TASK DESCRIPTION —
Where does the word "states" show up in the records? Copy every line that has it.

Saved data entries:

◆ ◆ ◆ ◆ ◆

Simulation summary

1. Pt1 Si1 Y1 [Pnma, orthorhombic], Lu replacing Y, substitution level 1/8: HISS+SOC density of states within about 0.4 eV of the Fermi level 0.287 states/eV per atom
2. HfZrS2Te2, Bi substituting for Te (next to 2 Hf and 1 Zr) in a sheet, 25% Bi: PBEsol density of states within about 0.4 eV of the Fermi level 0.341 states/eV per atom
3. AuAg4Al [Cmmm]: PBEsol density of states within about 0.4 eV of the Fermi level 0.293 states/eV per atom
4. A15 Ta3Au: HSEsol density of states within about 0.4 eV of the Fermi level 0.917 states/eV per atom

◆ ◆ ◆ ◆ ◆

REPLY —
1. Pt1 Si1 Y1 [Pnma, orthorhombic], Lu replacing Y, substitution level 1/8: HISS+SOC density of states within about 0.4 eV of the Fermi level 0.287 states/eV per atom
2. HfZrS2Te2, Bi substituting for Te (next to 2 Hf and 1 Zr) in a sheet, 25% Bi: PBEsol density of states within about 0.4 eV of the Fermi level 0.341 states/eV per atom
3. AuAg4Al [Cmmm]: PBEsol density of states within about 0.4 eV of the Fermi level 0.293 states/eV per atom
4. A15 Ta3Au: HSEsol density of states within about 0.4 eV of the Fermi level 0.917 states/eV per atom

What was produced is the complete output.